= DIRECTIONS =
Copy every record exactly as it appears in the data below.

┌─ DATA SUPPLIED

DFT results

With r2SCAN, we obtain for ZrRhGe [Pnma] a product of resistivity and electron mean free path along the least favourable axis of 24.5 ×10⁻¹⁶ Ω m².

Calculations on Rb2Pt2RhS4 [Fmmm] with r2SCAN+rVV10 yield a minimum Rh–S interatomic distance of 2.34 Å, a minimum Pt–S interatomic distance of 2.35 Å and a minimum Rb–S interatomic distance of 3.34 Å.

With HSE06, we obtain for KUO2S [P4mm] a computed smallest direct gap of 3.05 eV.

Calculations on Nb3Fe8Pt [P3m1] with r2SCAN yield an average Bader charge of Nb of 1.02 e, an average Bader charge of Fe of -0.23 e and an average Bader charge of Pt of -1.19 e.

With r2SCAN+rVV10, we obtain for UPCl10 [P-1] a ΔE to next VB (same spin) of 0.05 eV and an energy offset to the valence-band maximum of the other spin channel of 1.13 eV.

Calculations on La3Ni6Sb5 [Pmmn] with r2SCAN yield a computed band-gap energy (incl. SOC) of 0.00 eV.

Calculations on Zr3CoNiRhAl3 [P-6] with r2SCAN yield a modulus of the cobalt nuclear quadrupole coupling e²Qq/h of 97.8 MHz, a highest-frequency Co NQR line of 21.0 MHz, a main component Vzz of the EFG tensor at Ni of 3.02 ×10²¹ V/m², a η of the EFG at Ni of 0.00, a modulus of the nickel nuclear quadrupole coupling e²Qq/h of 11.8 MHz and a highest-frequency Ni NQR line of 5.91 MHz.

With r2SCAN, we obtain for Ba3InSi [C2/m] an electron occupation of the 5p subshell per barium atom of 6.0, an occupied Ba 5p band center relative to the Fermi level of -14.26 eV, an electron occupation of the 5s subshell per indium atom of 1.7, an occupied In 5s band center relative to the Fermi level of -4.90 eV, an electron occupation of the 5p subshell per indium atom of 3.0 and an occupied In 5p band center relative to the Fermi level of -0.80 eV.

└─

= RESPONSE =
DFT results

With r2SCAN, we obtain for ZrRhGe [Pnma] a product of resistivity and electron mean free path along the least favourable axis of 24.5 ×10⁻¹⁶ Ω m².

Calculations on Rb2Pt2RhS4 [Fmmm] with r2SCAN+rVV10 yield a minimum Rh–S interatomic distance of 2.34 Å, a minimum Pt–S interatomic distance of 2.35 Å and a minimum Rb–S interatomic distance of 3.34 Å.

With HSE06, we obtain for KUO2S [P4mm] a computed smallest direct gap of 3.05 eV.

Calculations on Nb3Fe8Pt [P3m1] with r2SCAN yield an average Bader charge of Nb of 1.02 e, an average Bader charge of Fe of -0.23 e and an average Bader charge of Pt of -1.19 e.

With r2SCAN+rVV10, we obtain for UPCl10 [P-1] a ΔE to next VB (same spin) of 0.05 eV and an energy offset to the valence-band maximum of the other spin channel of 1.13 eV.

Calculations on La3Ni6Sb5 [Pmmn] with r2SCAN yield a computed band-gap energy (incl. SOC) of 0.00 eV.

Calculations on Zr3CoNiRhAl3 [P-6] with r2SCAN yield a modulus of the cobalt nuclear quadrupole coupling e²Qq/h of 97.8 MHz, a highest-frequency Co NQR line of 21.0 MHz, a main component Vzz of the EFG tensor at Ni of 3.02 ×10²¹ V/m², a η of the EFG at Ni of 0.00, a modulus of the nickel nuclear quadrupole coupling e²Qq/h of 11.8 MHz and a highest-frequency Ni NQR line of 5.91 MHz.

With r2SCAN, we obtain for Ba3InSi [C2/m] an electron occupation of the 5p subshell per barium atom of 6.0, an occupied Ba 5p band center relative to the Fermi level of -14.26 eV, an electron occupation of the 5s subshell per indium atom of 1.7, an occupied In 5s band center relative to the Fermi level of -4.90 eV, an electron occupation of the 5p subshell per indium atom of 3.0 and an occupied In 5p band center relative to the Fermi level of -0.80 eV.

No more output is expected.